Task to carry out | Copy the entries exactly, through the "Ga₇P₂Bi₄Sb, R3m, -, HSE12s, doubtful, calculated" line.

=== Supplied information ===

Calculated properties

formula, symmetry, case, theory, remark, result
C40H60N2O6, P-1, -, PET-OMAD-S+D3(BJ) (machine-learned potential), doubtful: the cell isn't fully relaxed, lowest ω_opt(Γ) (< 0 if imaginary) 27.03 cm^-1
NaAuSe, Cmcm, -, DFT-PBEsol, doubtful: it relaxed to a cell whose proportions differ from the given one's by over 8%, E_f -0.55 eV atom⁻¹
Hg₂Mg₆S₇Se, P3m1, -, MACE-MPA-0 (machine-learned potential), -, Hill-averaged shear modulus GH 16.46 GPa; Young's modulus (Voigt–Reuss–Hill average) 44.61 GPa; elastic constant C11 75.25 GPa; elastic constant C12 45.23 GPa; elastic constant C13 36.04 GPa; elastic constant C33 77.98 GPa
Ga₇P₂Bi₄Sb, R3m, -, HSE12s, doubtful, calculated band gap 0.20 eV
EuCoRh₄P₂, Immm, -, DFT-PBEsol, without LO-TO splitting, maximum zone-center phonon frequency (no LO-TO splitting) 424 cm^-1
RuCo₂GeSi₂, Amm2, -, DFT-PBEsol, -, unit cell dimension a 2.857 Å; lattice constant b 4.039 Å; cell parameter along the c axis 12.12 Å; ρ 8.254 g/cm3; average nearest-neighbour interatomic distance 2.438 Å; smallest first-neighbour distance of silicon 2.407 Å
Ge₂CdO₂I₂, C2/m, -, r2SCAN+rVV10, -, calculated band gap 2.11 eV
V₄Pt, Fmmm, at 12 GPa, r2SCAN+rVV10, -, atomic volume 12.9 Å³/atom
GaAl3P2As2, Cmm2, -, SevenNet-l3i5 (machine-learned potential), -, atomic volume 22.1 Å³/atom
Ag6Si2O7, P2/c, -, DFT-HSE06, -, calculated minimum direct band gap 1.705 eV
Ba₂SrZr₂TiO₉, P3̄m1, -, SevenNet-0 (machine-learned potential), -, lowest ω_opt(Γ) (< 0 if imaginary) -88.55 cm^-1
Ge₅Si₈C, R3m, -, GFN1-xTB (tight binding), -, atomic volume 21.1 Å³/atom
WGe2, I4/mmm, -2.4% biaxial strain in the (110) plane, DFT-HSE06, -, atomic volume 14.4 Å³/atom
In₄NAs₂Sb, P4̄m2, -, WC, doubtful: it includes the strain energy of another functional's geometry, E_f 0.05 eV atom⁻¹
Hf₄Ni₄BiSb₃, Pmm2, -, rVV10, -, calculated band gap 0.00 eV
AuGaS2, P42/m, -, M05-2X, -, calculated minimum direct band gap 7.028 eV
Sc₃Ag₂, I4/mmm, -, DFT-PBEsol, -, DOS near EF (about ±0.2 eV) 1.178 states/eV per atom; Hill-averaged shear modulus GH 33.80 GPa; Young's modulus (Voigt–Reuss–Hill average) 88.18 GPa; elastic constant C11 102.5 GPa; elastic constant C12 63.89 GPa; elastic constant C13 64.21 GPa
Al₇N₃P₃As, Imm2, same cell size and shape as Ga₇N₃P₃As, DFT-r2SCAN, -, average nearest-neighbour interatomic distance 2.161 Å; mean first-shell distance at the Al site 2.197 Å
VFe2Pd6, Fmmm, -1% uniaxial strain along [001], PET-OMat-S (machine-learned potential), -, "strain energy per atom 0.492 meV/atom; uniaxial stress (+ tensile, − compressive) -1.089 GPa"
KSmSe₂, R3̄m, +2% strain applied along the [112̄0] axis, DFT-PBEsol, -, total magnetic moment per atom 1.25 Bohr magnetons per atom
La3CP, Cmcm, -, PET-OMAD-S (machine-learned potential), -, atomic volume 23.1 Å³/atom
WCu₅, P6̄2m, -, DFT (LDA), doubtful: it includes the strain energy of another functional's geometry, E_f 0.28 eV atom⁻¹
KBiN₂, Fd3̄m, -, r2SCAN+rVV10, -, atomic volume 26.4 Å³/atom
cubic SrVO₃, Pm3̄m, under +4.5% shear between [110] and [001], PBEsol+DMFT, -, calculated band gap 0.00 eV
Pt₅NiPdSi₂, I4̄m2, -, DFT-r2SCAN, -, calculated band gap 0.00 eV
NbW3Se5Te3, P3m1, -, r2SCAN+D3(BJ), -, "ρ 8.690 g/cm3; average nearest-neighbour interatomic distance 2.597 Å; unit cell dimension a 3.421 Å; cell parameter along the c axis 26.82 Å; ⟨dNN⟩ (W site, 6-fold coordination) 2.603 Å"
InSc₃O₆, Cm, -, DFT-PBEsol, -, atomic volume 12.3 Å³/atom
Fe3AlInSi3, P-1, "+2% biaxial strain in the (001) plane, other dimensions held", DFT-HSE06, doubtful: two programs disagree under PBEsol, strain energy per atom 12.64 meV/atom
AgCuZnSnTe4, Ama2, -, DFT-PBEsol, -, atomic volume 29.5 Å³/atom
TaW₂SnS₈, P3m1, +3% strain applied along the [112̄0] axis, r2SCAN+rVV10, -, calculated band gap 0.00 eV
TiMoN₂, R3̄m, -, SCAN, -, DOS near EF (about ±0.2 eV) 0.517 states/eV per atom; average Fermi velocity 5.352 10⁵ m/s
Zr2TiWN4, C2/m, -, PBEsol+DMFT, -, calculated band gap 0.00 eV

===

Solved exercise |
Calculated properties

formula, symmetry, case, theory, remark, result
C40H60N2O6, P-1, -, PET-OMAD-S+D3(BJ) (machine-learned potential), doubtful: the cell isn't fully relaxed, lowest ω_opt(Γ) (< 0 if imaginary) 27.03 cm^-1
NaAuSe, Cmcm, -, DFT-PBEsol, doubtful: it relaxed to a cell whose proportions differ from the given one's by over 8%, E_f -0.55 eV atom⁻¹
Hg₂Mg₆S₇Se, P3m1, -, MACE-MPA-0 (machine-learned potential), -, Hill-averaged shear modulus GH 16.46 GPa; Young's modulus (Voigt–Reuss–Hill average) 44.61 GPa; elastic constant C11 75.25 GPa; elastic constant C12 45.23 GPa; elastic constant C13 36.04 GPa; elastic constant C33 77.98 GPa
Ga₇P₂Bi₄Sb, R3m, -, HSE12s, doubtful, calculated band gap 0.20 eV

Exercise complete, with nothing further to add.